## ACTIVITY
From the line with "Al -3.805 -0.976 12.136" through the line with "Ni -7.609 -6.229 14.209", inclusive, return each line of the data below exactly and leave the rest out.

Collected data
· · ·

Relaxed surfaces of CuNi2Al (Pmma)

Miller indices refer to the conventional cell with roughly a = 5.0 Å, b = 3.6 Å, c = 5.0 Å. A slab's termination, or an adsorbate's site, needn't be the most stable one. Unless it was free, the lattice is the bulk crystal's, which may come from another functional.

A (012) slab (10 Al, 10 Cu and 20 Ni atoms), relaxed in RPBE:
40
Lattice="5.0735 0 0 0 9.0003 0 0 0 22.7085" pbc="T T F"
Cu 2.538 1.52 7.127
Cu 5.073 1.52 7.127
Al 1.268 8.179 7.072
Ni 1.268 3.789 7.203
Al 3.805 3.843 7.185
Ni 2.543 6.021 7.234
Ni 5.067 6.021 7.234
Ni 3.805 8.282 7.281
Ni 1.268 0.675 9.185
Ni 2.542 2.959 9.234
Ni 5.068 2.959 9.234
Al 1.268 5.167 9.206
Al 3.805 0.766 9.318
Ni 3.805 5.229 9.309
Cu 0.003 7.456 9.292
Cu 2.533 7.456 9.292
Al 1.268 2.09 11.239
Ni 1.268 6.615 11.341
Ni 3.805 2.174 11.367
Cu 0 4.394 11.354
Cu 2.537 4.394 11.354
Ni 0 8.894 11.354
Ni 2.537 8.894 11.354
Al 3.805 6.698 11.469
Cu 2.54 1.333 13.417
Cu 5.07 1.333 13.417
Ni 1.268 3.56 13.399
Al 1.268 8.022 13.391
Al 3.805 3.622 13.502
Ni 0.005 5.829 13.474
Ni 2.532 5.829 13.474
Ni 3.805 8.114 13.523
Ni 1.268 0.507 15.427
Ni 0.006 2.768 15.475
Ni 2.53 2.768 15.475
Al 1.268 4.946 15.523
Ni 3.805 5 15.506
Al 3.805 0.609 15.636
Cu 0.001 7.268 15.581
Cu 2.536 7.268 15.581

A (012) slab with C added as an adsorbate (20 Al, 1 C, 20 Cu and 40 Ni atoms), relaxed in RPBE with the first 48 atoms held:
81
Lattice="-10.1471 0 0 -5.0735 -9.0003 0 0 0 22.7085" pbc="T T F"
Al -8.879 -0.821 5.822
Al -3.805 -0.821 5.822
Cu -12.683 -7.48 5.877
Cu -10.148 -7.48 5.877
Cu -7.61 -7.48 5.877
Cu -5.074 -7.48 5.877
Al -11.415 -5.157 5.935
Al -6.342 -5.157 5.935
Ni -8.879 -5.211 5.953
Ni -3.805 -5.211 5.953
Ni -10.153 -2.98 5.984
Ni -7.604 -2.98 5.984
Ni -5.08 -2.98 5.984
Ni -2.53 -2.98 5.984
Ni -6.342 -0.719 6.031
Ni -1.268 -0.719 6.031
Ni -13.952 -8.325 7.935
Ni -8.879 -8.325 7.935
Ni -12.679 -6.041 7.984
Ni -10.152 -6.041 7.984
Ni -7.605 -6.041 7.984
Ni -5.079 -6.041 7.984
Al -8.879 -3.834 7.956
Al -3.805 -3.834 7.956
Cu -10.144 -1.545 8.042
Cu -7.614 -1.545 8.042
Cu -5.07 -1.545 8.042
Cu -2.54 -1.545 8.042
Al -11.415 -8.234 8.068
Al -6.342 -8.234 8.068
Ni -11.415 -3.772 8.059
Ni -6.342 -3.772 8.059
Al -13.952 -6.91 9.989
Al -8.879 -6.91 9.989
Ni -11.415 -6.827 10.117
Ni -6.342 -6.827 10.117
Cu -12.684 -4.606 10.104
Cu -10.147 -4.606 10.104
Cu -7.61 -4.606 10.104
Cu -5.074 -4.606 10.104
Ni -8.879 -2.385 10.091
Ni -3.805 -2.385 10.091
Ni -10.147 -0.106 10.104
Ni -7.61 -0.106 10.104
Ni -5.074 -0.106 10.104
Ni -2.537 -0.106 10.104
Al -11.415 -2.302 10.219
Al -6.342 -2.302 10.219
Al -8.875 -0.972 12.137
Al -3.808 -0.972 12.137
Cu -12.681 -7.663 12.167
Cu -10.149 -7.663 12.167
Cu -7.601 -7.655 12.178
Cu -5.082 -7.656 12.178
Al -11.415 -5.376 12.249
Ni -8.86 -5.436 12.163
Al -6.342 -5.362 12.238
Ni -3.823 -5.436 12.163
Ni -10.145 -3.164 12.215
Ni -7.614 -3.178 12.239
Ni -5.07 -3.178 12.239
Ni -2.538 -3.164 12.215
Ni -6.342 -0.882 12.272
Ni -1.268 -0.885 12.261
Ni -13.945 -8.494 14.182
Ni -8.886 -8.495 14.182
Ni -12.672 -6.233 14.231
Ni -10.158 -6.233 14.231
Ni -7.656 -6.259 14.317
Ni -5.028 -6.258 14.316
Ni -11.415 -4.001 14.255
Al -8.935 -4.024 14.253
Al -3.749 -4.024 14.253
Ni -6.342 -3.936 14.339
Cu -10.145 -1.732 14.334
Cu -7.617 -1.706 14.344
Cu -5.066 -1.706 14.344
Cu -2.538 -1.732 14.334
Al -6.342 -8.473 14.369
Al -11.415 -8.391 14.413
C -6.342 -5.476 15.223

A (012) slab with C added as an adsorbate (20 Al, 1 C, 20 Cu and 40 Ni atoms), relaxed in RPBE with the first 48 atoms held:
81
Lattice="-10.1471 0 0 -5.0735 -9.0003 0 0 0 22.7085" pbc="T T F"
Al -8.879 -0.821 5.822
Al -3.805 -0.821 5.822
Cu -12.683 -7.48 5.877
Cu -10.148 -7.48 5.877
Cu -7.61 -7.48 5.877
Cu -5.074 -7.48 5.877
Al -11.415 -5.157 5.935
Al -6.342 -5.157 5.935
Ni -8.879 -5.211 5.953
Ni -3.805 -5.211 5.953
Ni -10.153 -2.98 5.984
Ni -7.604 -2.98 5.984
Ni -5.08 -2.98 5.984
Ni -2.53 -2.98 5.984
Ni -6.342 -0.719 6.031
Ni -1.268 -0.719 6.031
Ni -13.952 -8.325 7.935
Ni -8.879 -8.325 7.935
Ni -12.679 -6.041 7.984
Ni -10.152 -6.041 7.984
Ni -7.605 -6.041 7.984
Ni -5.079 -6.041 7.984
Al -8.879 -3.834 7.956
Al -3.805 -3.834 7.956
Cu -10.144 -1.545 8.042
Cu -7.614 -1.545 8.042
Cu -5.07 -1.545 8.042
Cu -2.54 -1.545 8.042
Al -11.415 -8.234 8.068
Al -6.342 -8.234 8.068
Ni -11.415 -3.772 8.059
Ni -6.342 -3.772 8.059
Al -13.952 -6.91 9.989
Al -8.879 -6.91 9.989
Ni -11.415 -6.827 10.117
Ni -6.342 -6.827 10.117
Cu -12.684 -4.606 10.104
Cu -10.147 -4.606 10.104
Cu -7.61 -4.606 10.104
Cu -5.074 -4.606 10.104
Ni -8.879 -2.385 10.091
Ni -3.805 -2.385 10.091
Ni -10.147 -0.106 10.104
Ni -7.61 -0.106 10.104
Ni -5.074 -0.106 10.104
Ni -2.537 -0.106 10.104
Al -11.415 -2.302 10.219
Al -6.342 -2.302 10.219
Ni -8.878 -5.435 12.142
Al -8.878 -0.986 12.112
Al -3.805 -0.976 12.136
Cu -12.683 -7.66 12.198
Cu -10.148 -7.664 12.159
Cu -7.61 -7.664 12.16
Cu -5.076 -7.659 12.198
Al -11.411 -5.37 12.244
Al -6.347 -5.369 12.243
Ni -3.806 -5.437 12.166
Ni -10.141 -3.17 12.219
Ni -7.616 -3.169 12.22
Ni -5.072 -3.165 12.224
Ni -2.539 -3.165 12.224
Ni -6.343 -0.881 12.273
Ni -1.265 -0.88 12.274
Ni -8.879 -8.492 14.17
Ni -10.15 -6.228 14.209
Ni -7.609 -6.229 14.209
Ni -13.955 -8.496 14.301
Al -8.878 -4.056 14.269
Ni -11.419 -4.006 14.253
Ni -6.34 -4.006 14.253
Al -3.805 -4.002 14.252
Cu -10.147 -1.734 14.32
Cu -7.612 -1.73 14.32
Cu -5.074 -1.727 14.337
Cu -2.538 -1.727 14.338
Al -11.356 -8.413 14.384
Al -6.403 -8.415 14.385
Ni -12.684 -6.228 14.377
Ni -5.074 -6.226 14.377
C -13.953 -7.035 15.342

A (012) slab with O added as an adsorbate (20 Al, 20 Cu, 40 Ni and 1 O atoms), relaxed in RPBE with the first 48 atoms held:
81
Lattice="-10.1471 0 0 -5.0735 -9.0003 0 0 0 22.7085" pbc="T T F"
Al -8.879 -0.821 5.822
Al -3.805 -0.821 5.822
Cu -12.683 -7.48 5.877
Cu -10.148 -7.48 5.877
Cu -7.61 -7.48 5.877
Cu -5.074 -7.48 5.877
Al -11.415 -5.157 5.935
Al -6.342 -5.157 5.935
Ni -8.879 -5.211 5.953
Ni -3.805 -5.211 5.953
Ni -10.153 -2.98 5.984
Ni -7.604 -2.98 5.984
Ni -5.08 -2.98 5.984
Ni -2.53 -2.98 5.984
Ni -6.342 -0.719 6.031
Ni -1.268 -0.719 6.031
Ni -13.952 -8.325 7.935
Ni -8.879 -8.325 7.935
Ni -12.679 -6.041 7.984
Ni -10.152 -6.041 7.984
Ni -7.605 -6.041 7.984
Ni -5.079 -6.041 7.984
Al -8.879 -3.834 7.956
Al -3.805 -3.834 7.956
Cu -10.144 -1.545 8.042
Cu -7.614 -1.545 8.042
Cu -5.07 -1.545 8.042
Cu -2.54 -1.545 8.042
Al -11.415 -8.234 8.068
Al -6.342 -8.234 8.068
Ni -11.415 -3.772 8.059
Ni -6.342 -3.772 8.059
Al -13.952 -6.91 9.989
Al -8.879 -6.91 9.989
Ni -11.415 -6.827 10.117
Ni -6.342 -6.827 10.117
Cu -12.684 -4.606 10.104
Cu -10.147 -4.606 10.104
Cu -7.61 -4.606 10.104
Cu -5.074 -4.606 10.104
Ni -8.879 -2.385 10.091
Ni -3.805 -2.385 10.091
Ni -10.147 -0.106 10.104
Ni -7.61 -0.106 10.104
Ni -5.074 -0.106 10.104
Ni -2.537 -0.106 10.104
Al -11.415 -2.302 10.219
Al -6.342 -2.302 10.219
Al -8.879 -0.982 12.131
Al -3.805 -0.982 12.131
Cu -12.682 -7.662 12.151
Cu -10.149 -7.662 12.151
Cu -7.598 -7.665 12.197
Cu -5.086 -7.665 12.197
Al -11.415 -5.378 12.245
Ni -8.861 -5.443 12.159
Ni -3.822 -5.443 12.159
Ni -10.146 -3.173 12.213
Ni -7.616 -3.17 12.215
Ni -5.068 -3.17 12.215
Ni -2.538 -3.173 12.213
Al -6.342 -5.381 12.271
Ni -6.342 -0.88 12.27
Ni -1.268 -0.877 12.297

· · ·

## RESPONSE TO THE TASK
Al -3.805 -0.976 12.136
Cu -12.683 -7.66 12.198
Cu -10.148 -7.664 12.159
Cu -7.61 -7.664 12.16
Cu -5.076 -7.659 12.198
Al -11.411 -5.37 12.244
Al -6.347 -5.369 12.243
Ni -3.806 -5.437 12.166
Ni -10.141 -3.17 12.219
Ni -7.616 -3.169 12.22
Ni -5.072 -3.165 12.224
Ni -2.539 -3.165 12.224
Ni -6.343 -0.881 12.273
Ni -1.265 -0.88 12.274
Ni -8.879 -8.492 14.17
Ni -10.15 -6.228 14.209
Ni -7.609 -6.229 14.209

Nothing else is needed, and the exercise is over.